# WORK REQUEST:
All lines before the one containing "- the reaction [C5H7O2]*", plus that line itself, are to be printed exactly as they appear below.

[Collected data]

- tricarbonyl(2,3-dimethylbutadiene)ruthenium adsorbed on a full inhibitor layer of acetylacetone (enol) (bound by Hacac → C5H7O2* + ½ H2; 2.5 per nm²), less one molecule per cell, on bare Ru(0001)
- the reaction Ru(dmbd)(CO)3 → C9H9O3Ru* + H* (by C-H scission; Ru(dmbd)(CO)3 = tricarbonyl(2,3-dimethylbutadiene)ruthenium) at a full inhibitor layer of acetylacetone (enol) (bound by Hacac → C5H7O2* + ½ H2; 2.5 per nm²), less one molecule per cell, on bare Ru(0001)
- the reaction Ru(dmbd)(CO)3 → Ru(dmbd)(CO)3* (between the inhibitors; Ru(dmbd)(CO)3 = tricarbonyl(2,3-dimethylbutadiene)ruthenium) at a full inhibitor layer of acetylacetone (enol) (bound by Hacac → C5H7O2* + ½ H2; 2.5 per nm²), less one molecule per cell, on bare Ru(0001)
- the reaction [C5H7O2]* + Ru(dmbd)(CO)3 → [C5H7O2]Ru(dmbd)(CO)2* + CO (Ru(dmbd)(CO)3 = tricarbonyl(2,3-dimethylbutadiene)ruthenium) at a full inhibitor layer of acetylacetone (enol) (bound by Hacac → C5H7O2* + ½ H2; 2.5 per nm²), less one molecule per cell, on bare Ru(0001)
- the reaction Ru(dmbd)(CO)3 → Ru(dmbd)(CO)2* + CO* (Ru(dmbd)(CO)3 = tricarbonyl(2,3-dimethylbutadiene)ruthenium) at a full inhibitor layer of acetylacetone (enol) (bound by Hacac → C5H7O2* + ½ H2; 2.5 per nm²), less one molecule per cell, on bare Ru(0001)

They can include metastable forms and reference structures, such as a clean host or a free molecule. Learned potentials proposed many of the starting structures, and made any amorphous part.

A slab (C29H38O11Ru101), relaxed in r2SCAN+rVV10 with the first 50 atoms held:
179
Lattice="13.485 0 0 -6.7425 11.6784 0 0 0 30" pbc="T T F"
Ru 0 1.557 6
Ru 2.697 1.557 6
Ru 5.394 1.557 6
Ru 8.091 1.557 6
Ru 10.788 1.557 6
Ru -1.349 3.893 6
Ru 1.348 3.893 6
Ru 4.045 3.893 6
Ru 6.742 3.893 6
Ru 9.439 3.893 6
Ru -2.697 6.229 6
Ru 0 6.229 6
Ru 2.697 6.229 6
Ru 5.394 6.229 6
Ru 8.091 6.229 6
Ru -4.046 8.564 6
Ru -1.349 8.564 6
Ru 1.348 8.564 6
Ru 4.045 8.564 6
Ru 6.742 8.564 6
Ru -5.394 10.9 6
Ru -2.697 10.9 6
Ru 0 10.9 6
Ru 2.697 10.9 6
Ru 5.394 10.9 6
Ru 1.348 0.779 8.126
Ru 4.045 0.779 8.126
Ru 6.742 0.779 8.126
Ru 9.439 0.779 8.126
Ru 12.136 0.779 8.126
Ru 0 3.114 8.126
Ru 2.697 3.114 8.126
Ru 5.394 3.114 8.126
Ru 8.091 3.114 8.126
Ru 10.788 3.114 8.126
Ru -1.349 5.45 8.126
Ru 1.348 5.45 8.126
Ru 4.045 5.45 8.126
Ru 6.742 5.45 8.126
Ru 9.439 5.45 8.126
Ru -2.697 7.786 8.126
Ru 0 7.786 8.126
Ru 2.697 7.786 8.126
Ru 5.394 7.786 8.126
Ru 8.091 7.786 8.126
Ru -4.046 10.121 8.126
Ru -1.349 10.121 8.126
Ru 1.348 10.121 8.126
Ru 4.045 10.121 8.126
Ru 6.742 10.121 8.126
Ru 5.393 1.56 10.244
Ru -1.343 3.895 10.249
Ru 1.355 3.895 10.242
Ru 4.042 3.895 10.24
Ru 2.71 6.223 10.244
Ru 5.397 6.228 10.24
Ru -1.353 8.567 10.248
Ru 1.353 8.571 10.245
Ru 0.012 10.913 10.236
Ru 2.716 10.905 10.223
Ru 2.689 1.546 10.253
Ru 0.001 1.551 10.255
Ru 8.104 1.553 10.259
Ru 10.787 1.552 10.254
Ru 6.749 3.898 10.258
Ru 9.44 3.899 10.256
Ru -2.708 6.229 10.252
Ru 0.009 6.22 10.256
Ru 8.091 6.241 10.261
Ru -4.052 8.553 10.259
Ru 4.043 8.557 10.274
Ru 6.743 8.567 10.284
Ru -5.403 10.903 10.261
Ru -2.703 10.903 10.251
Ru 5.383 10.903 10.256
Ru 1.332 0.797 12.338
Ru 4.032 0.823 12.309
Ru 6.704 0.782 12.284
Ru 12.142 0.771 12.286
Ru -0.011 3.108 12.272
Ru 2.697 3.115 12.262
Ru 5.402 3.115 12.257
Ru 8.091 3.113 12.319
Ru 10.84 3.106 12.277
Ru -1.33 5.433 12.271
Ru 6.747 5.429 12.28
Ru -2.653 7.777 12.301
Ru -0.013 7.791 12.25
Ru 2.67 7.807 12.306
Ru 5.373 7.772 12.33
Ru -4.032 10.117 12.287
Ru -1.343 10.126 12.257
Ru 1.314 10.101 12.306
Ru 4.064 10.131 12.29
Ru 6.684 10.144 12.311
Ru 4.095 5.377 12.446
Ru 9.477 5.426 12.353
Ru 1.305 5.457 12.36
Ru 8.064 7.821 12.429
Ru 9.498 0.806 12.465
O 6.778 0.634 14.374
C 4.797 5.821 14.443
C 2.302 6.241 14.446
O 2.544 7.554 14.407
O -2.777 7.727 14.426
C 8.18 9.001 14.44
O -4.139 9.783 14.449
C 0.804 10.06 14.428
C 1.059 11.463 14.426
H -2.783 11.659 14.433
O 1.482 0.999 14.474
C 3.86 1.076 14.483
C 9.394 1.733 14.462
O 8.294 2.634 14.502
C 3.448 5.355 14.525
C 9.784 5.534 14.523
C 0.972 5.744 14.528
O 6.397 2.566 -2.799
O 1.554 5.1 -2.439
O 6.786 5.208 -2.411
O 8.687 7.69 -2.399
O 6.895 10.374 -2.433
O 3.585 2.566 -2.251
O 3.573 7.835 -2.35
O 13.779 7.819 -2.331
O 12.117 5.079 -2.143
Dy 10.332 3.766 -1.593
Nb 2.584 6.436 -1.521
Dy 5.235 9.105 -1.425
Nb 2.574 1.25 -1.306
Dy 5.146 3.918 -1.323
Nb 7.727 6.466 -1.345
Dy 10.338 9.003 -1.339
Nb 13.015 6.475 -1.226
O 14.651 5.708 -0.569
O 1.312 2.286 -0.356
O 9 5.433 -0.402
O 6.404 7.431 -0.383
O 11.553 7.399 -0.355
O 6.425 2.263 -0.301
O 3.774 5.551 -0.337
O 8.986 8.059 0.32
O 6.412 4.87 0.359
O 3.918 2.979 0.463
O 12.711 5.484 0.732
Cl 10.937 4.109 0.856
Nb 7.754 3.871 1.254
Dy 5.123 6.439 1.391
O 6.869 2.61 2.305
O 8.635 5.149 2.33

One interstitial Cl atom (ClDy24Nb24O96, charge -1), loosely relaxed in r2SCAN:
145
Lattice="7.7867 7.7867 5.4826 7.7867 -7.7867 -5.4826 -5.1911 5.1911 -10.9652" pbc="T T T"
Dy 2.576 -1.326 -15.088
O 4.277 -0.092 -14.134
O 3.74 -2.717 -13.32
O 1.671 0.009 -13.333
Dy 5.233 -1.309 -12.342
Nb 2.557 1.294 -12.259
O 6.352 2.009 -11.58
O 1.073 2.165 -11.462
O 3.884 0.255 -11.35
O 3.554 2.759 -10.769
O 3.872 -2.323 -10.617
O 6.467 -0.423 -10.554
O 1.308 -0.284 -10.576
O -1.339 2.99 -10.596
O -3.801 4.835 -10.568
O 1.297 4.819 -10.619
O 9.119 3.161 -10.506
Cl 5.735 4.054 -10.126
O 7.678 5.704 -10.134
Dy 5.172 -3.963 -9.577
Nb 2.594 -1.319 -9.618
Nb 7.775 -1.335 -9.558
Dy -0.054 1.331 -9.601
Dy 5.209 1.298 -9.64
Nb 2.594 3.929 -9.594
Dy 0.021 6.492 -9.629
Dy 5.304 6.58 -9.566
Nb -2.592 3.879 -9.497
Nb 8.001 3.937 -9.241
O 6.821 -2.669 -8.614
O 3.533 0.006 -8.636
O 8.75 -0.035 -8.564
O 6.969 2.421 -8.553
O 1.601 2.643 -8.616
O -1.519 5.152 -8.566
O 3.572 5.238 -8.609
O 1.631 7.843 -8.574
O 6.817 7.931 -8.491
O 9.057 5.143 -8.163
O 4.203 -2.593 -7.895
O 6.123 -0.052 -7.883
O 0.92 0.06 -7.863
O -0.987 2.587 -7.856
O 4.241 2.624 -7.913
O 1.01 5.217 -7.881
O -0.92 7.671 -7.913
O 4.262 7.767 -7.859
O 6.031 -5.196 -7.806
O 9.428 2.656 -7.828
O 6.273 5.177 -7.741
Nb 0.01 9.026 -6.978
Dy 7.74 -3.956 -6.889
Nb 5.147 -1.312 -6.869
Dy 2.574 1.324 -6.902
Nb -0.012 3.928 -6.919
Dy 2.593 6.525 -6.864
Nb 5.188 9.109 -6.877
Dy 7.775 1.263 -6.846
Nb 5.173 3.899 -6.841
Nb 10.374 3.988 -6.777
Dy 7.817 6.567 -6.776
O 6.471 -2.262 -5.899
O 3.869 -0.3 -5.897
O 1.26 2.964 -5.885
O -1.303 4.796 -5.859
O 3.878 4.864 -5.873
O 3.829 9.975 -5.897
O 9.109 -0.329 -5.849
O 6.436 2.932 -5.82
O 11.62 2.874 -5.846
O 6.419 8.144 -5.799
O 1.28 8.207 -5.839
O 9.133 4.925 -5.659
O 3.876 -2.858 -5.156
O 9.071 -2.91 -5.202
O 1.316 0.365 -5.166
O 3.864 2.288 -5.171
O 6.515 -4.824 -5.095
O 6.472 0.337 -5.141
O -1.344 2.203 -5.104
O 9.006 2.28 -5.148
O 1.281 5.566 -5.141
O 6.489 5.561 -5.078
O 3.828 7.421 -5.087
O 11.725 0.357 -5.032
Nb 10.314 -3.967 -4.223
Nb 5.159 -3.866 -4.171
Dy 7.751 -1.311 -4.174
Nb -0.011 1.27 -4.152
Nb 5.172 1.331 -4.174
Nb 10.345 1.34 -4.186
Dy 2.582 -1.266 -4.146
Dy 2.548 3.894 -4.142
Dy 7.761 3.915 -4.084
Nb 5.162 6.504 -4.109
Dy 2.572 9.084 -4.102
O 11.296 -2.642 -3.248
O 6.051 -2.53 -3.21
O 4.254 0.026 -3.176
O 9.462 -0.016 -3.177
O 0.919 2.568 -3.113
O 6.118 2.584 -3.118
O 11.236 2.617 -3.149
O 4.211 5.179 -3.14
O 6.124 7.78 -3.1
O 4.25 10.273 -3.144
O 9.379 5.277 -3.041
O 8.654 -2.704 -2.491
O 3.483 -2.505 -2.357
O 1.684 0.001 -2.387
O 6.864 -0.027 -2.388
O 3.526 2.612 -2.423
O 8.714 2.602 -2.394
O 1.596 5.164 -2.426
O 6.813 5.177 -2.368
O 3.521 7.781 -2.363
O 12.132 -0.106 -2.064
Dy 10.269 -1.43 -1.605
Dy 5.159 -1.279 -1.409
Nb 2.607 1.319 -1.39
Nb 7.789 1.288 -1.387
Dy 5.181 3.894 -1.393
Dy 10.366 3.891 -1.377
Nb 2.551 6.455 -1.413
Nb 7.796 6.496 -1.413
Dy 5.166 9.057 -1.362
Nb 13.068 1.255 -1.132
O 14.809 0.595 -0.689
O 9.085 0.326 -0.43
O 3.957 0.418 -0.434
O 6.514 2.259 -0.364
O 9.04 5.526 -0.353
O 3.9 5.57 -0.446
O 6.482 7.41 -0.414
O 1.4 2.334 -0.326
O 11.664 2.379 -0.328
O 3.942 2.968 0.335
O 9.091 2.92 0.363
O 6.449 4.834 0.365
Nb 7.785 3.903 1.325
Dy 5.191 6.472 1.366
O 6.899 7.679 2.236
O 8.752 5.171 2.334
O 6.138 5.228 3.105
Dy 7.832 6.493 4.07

# ANSWER SECTION:
- tricarbonyl(2,3-dimethylbutadiene)ruthenium adsorbed on a full inhibitor layer of acetylacetone (enol) (bound by Hacac → C5H7O2* + ½ H2; 2.5 per nm²), less one molecule per cell, on bare Ru(0001)
- the reaction Ru(dmbd)(CO)3 → C9H9O3Ru* + H* (by C-H scission; Ru(dmbd)(CO)3 = tricarbonyl(2,3-dimethylbutadiene)ruthenium) at a full inhibitor layer of acetylacetone (enol) (bound by Hacac → C5H7O2* + ½ H2; 2.5 per nm²), less one molecule per cell, on bare Ru(0001)
- the reaction Ru(dmbd)(CO)3 → Ru(dmbd)(CO)3* (between the inhibitors; Ru(dmbd)(CO)3 = tricarbonyl(2,3-dimethylbutadiene)ruthenium) at a full inhibitor layer of acetylacetone (enol) (bound by Hacac → C5H7O2* + ½ H2; 2.5 per nm²), less one molecule per cell, on bare Ru(0001)
- the reaction [C5H7O2]* + Ru(dmbd)(CO)3 → [C5H7O2]Ru(dmbd)(CO)2* + CO (Ru(dmbd)(CO)3 = tricarbonyl(2,3-dimethylbutadiene)ruthenium) at a full inhibitor layer of acetylacetone (enol) (bound by Hacac → C5H7O2* + ½ H2; 2.5 per nm²), less one molecule per cell, on bare Ru(0001)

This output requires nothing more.